→ **What the exercise asks**: Your reply must be one number: the count of lines in the data below that contain "oxide".

[Dataset entries]
----------------
Relaxed structures: amorphous SiO2/HfO2 with an oxide layer of 50% Dy and 50% Zr

Each slab has the added oxide between SiO2 below and HfO2 above. Learned potentials melted, quenched and relaxed it. DFT then relaxed only its middle, for up to 12 steps.

A slab (Dy4Hf24O110Si24Zr4), relaxed in r2SCAN:
166
Lattice="10.5 0 0 0 10.5 0 0 0 29" pbc="T T F"
O 7.487 4.775 5.053
O 4.785 4.361 5.163
O 6.222 2.207 5.326
O 2.153 3.563 5.522
O 9.976 4.324 5.487
O 9.567 6.902 5.519
Si 6.265 3.812 5.612
O 1.538 8.068 5.739
O 0.274 1.742 5.812
Si 8.825 5.439 5.816
O 9.984 9.557 5.907
O 6.051 10.086 5.886
O 8.296 1.01 5.979
Si 3.409 4.463 6.045
Si 0.625 3.317 6.057
O 2.889 5.972 6.067
O 4.306 8.141 6.143
Si 6.728 1.001 6.309
Si 10.488 8.053 6.256
Si 9.77 0.587 6.4
Si 2.859 7.511 6.507
Si 5.507 8.925 6.889
O 6.395 3.799 7.232
O 8.242 5.737 7.303
O 6.797 7.999 7.327
O 0.604 3.731 7.611
O 3.838 4.085 7.58
O 6.477 1.127 7.937
O 0.049 7.833 7.908
O 9.853 0.628 8.007
Si 7.15 6.618 8.12
O 2.609 7.785 8.091
Si 5.287 4.387 8.242
O 4.895 9.647 8.207
O 5.663 5.964 8.308
Si 1.274 8.246 8.884
Si 5.639 0.304 9.077
Si 0.61 3.408 9.184
O 1.27 9.831 9.223
Si 0.305 0.613 9.299
O 1.289 1.922 9.351
O 5.639 3.562 9.582
O 7.782 6.729 9.61
O 4.557 1.175 9.941
O 9.647 3.257 9.856
O 1.292 4.582 10.047
O 6.626 10.122 10.155
O 1.12 7.522 10.29
O 9.754 0.727 10.527
O 3.336 3.461 10.831
Si 6.407 3.512 11.002
Si 9.262 2.207 11.06
O 7.66 2.52 11.098
Si 7.196 6.525 11.104
Si 4.066 2.089 11.192
Si 2.279 4.561 11.329
O 6.482 5.083 11.341
O 6.218 7.779 11.384
O 2.92 6.048 11.466
Si 6.737 9.343 11.583
Si 1.921 7.323 11.678
O 5.392 2.701 12.051
O 2.756 8.649 12.064
O 8.223 9.32 12.131
O 3.147 1.258 12.201
O 8.385 6.387 12.226
O 9.955 2.344 12.485
O 0.736 6.974 12.73
O 5.707 10.011 12.673
O 1.664 4.197 12.793
Zr 3.739 9.965 13.138
Dy 9.458 8.219 13.433
Si 7.973 5.608 13.695
Dy 1.112 2.215 13.779
O 7.714 4.041 13.778
O 6.598 6.407 14.023
O 2.352 0.389 14.425
Zr 0.912 5.634 14.412
O 2.753 6.506 14.425
Dy 6.194 2.704 14.461
O 9.315 6.146 14.474
O 4.176 8.577 14.692
O 4.777 0.829 14.882
Zr 4.794 6.502 14.904
O 0.731 8.818 14.855
O 8.51 9.322 15.135
O 0.73 3.814 15.241
O 4.85 4.303 15.165
Dy 6.273 9.694 15.606
Si 3.32 0.804 15.705
O 0.061 1.235 15.824
Hf 2.314 8.2 15.925
O 7.157 1.505 16.073
O 2.932 2.337 16.105
Hf 10.103 9.861 16.241
O 0.986 6.567 16.291
O 6.026 7.569 16.32
O 3.794 6.3 16.735
O 3.216 10.046 16.694
Hf 3.763 4.134 16.905
Zr 0.352 2.832 17.11
O 1.066 8.979 17.468
O 9.637 4.515 17.713
O 5.919 10.298 17.712
O 1.883 4.466 17.764
O 5.549 4.82 17.831
O 8.809 9.958 17.825
Hf 7.527 1.073 17.989
Hf 5.483 6.859 18.041
Hf 0.431 6.146 18.192
O 9.247 2.154 18.309
O 3.965 2.91 18.571
O 1.298 2.094 18.709
O 9.377 7.2 18.718
O 4.121 8.124 18.718
O 6.757 7.928 19.191
O 6.969 2.518 19.264
O 1.685 7.125 19.348
Hf 8.832 3.804 19.442
Hf 1.972 9.027 19.399
Hf 8.801 8.85 19.535
Hf 5.398 9.504 19.489
Hf 2.165 3.578 19.596
Hf 5.496 3.817 19.588
O 0.263 4.676 19.976
O 7.236 4.962 19.995
O 0.164 9.765 20.001
O 7.287 10.348 20.006
O 3.76 4.897 20.096
O 3.595 10.26 20.057
O 1.963 3.704 21.671
O 5.465 3.701 21.669
O 8.96 3.703 21.668
O 1.967 8.954 21.675
O 5.46 8.952 21.668
O 8.962 8.952 21.671
O 1.962 0.982 21.867
O 5.461 0.981 21.867
O 8.962 0.979 21.865
O 1.963 6.232 21.865
O 5.463 6.23 21.863
O 8.963 6.231 21.865
Hf 0.212 5.119 22.152
Hf 3.712 5.118 22.151
Hf 7.212 5.118 22.152
Hf 0.212 10.369 22.156
Hf 3.711 10.367 22.156
Hf 7.21 10.368 22.153
Hf 1.962 2.455 23.255
Hf 5.462 2.455 23.256
Hf 8.961 2.455 23.253
Hf 1.964 7.703 23.257
Hf 5.463 7.704 23.253
Hf 8.963 7.704 23.256
O 3.713 3.75 23.627
O 0.209 3.751 23.626
O 7.212 3.752 23.629
O 0.211 9 23.631
O 3.716 8.999 23.633
O 7.21 9.001 23.628
O 0.211 1.31 23.68
O 3.71 1.308 23.682
O 7.212 1.309 23.678
O 0.213 6.558 23.679
O 3.714 6.557 23.678
O 7.213 6.559 23.677

A slab (Dy4Hf24O110Si24Zr4), relaxed in r2SCAN:
166
Lattice="10.5 0 0 0 10.5 0 0 0 29" pbc="T T F"
O 8.751 1.072 5.142
O 0.899 1.515 5.258
O 9.747 3.645 5.349
O 7.981 8.925 5.419
O 6.188 0.344 5.62
O 9.071 6.394 5.626
O 3.649 1.097 5.674
Si 9.928 2.061 5.729
Si 7.746 10.481 5.859
O 7.373 4.471 5.998
Si 8.949 4.845 6.131
Si 2.13 1.106 6.257
Si 8.864 7.868 6.301
O 10.311 8.581 6.38
Si 5.07 1.144 6.472
O 5.533 2.681 6.638
O 1.906 10.106 6.834
Si 6.373 3.944 7.149
O 9.815 1.931 7.358
O 2.064 2.247 7.39
O 8.029 0.079 7.465
O 5.334 5.141 7.49
Si 0.784 9.171 7.517
O 9.45 4.824 7.688
O 8.181 7.773 7.786
O 4.922 0.519 7.972
O 1.421 7.861 8.202
Si 9.256 0.728 8.297
O 7.304 3.575 8.442
O 10.433 10.126 8.529
O 3.167 4.187 8.639
Si 4.35 5.271 8.758
O 3.718 6.763 8.838
Si 2.384 2.801 8.854
Si 8.456 4.617 8.958
O 7.598 5.895 9.371
Si 2.153 7.039 9.362
Si 7.868 7.492 9.367
Si 4.54 0.672 9.512
O 1.217 5.724 9.538
O 3.274 1.663 9.642
O 8.972 1.46 9.673
O 6.398 8.13 9.693
O 1.177 3.129 9.859
O 9.445 4.296 10.188
O 4.931 4.98 10.24
O 4.401 9.721 10.2
O 5.817 1.287 10.301
Si 0.539 4.525 10.373
O 8.919 7.897 10.495
O 2.121 7.803 10.79
Si 5.467 8.678 10.864
Si 9.021 1.612 11.263
O 7.692 2.528 11.606
Si 6.221 1.944 11.683
O 4.546 7.598 11.653
Si 5.158 4.763 11.789
O 8.825 0.16 11.921
O 0.796 4.905 11.93
O 6.457 9.278 12.033
O 5.179 3.119 12.069
O 6.667 5.235 12.067
Si 3.027 8.05 12.121
O 10.165 2.196 12.239
Dy 9.086 8.499 12.578
O 2.999 9.577 12.635
O 4.202 5.058 13.046
O 6.057 1.111 13.109
O 8.941 4.695 13.209
Si 10.485 5.212 13.278
Si 7.525 5.431 13.406
O 2.536 7.185 13.393
Si 6.533 10.055 13.464
O 0.175 9.655 13.591
O 7.533 7.052 13.684
Zr 9.694 0.991 13.848
O 10.272 6.749 13.799
O 7.996 9.931 14.118
Zr 1.997 10.027 14.32
Dy 5.245 3.211 14.444
O 0.795 4.648 14.591
O 5.509 9.482 14.569
O 1.057 1.316 14.723
O 6.762 4.874 14.741
Hf 3.129 5.768 14.681
O 8.787 2.062 15.234
O 3.509 0.687 15.343
O 3.442 3.842 15.427
O 4.716 6.645 15.441
Zr 6.601 7.13 15.548
Zr 10.495 6.1 15.921
O 1.64 9.075 16.031
O 5.693 2.074 16.173
O 1.925 6.464 16.204
O 8.742 7.176 16.19
Dy 2.222 2.214 16.346
Hf 5.153 10.498 16.3
O 6.353 8.692 16.816
Dy 9.044 2.635 17.193
O 10.058 4.653 17.373
Hf 2.143 8.097 17.587
O 3.947 9.354 17.588
O 0.372 1.593 17.732
O 6.677 0.616 17.809
O 6.797 6.363 17.75
O 3.783 1.49 17.918
O 0.23 7.115 17.995
O 3.688 6.823 18.143
Hf 8.715 7.734 18.124
Hf 5.626 2.419 18.203
O 7.418 3.489 18.48
Hf 5.376 7.975 18.486
O 9.323 9.579 18.537
O 1.911 4.287 18.89
O 5.03 4.182 19.008
O 1.762 9.504 19.042
Hf 0.2 0.411 19.321
Hf 0.335 5.45 19.265
O 7.269 8.402 19.32
Hf 3.506 0.138 19.419
Hf 6.904 5.203 19.375
Hf 3.466 5.362 19.493
Hf 7.239 10.381 19.55
O 8.823 6.183 19.668
O 5.158 9.447 19.802
O 8.842 1.239 19.923
O 1.917 1.333 20.035
O 5.486 1.416 19.963
O 5.367 6.497 20.017
O 1.815 6.608 19.996
O 0.095 0.115 21.599
O 3.596 0.11 21.597
O 7.1 0.108 21.598
O 0.102 5.365 21.604
O 3.594 5.358 21.601
O 7.095 5.359 21.599
O 0.097 2.643 21.79
O 3.597 2.636 21.794
O 7.099 2.635 21.793
O 0.099 7.891 21.793
O 3.597 7.884 21.796
O 7.099 7.885 21.794
Hf 1.845 1.524 22.079
Hf 5.347 1.522 22.081
Hf 8.849 1.523 22.083
Hf 1.847 6.772 22.088
Hf 5.347 6.771 22.085
Hf 8.849 6.774 22.084
Hf 0.098 4.109 23.185
Hf 3.596 4.107 23.185
Hf 7.098 4.107 23.183
Hf 0.098 9.361 23.183
Hf 3.598 9.358 23.181
Hf 7.099 9.358 23.182
O 1.846 0.153 23.552
O 5.347 0.151 23.554
O 8.846 0.151 23.558
O 1.845 2.959 23.609
O 5.348 2.959 23.607
O 8.849 2.959 23.611
O 1.848 5.402 23.564
O 5.346 5.4 23.557
O 8.845 5.401 23.555
O 1.848 8.212 23.612
O 5.348 8.21 23.608
O 8.849 8.21 23.61

A slab (Dy4Hf24O110Si24Zr4), relaxed in r2SCAN:
166
Lattice="10.5 0 0 0 10.5 0 0 0 30" pbc="T T F"
O 8.5 3.417 5.381
O 6.526 1.433 5.899
Si 7.221 2.867 6.3
O 3.839 0.305 6.469
O 5.876 3.805 6.513
Si 9.366 3.855 6.77
Si 5.399 0.698 6.865
O 9.153 5.465 6.923
O 0.466 3.497 6.99
O 6.089 9.77 7.133
O 1.533 9.385 7.32
Si 2.679 0.043 7.617
O 3.312 3.668 7.613
O 8.234 2.994 7.653
O 7.688 7.738 7.711
O 1.906 1.447 7.848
----------------
→ **Exercise solution**: 2